YOUR GOAL
Copy all the lines below without altering anything.

STORED DATA
{"formula": "BaCdSbF", "sg": "P4/nmm", "xc": "ML-DFT (r2SCAN)", "static k value": 18.1}
{"formula": "Sr2Fe2OTe2F2", "sg": "R3, No. 146", "xc": "ML-r2SCAN and HSE06", "static k value": 14.1}
{"formula": "YO(O3)", "sg": "Pmn21, No. 31", "xc": "ML-r2SCAN+rVV10, with HSE06's ε∞", "static k value": 10.3}
{"formula": "Na2Dy2B2TeO10", "sg": "P21/c, No. 14", "xc": "ML-r2SCANh", "static k value": 9.3}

EXERCISE ANSWER
{"formula": "BaCdSbF", "sg": "P4/nmm", "xc": "ML-DFT (r2SCAN)", "static k value": 18.1}
{"formula": "Sr2Fe2OTe2F2", "sg": "R3, No. 146", "xc": "ML-r2SCAN and HSE06", "static k value": 14.1}
{"formula": "YO(O3)", "sg": "Pmn21, No. 31", "xc": "ML-r2SCAN+rVV10, with HSE06's ε∞", "static k value": 10.3}
{"formula": "Na2Dy2B2TeO10", "sg": "P21/c, No. 14", "xc": "ML-r2SCANh", "static k value": 9.3}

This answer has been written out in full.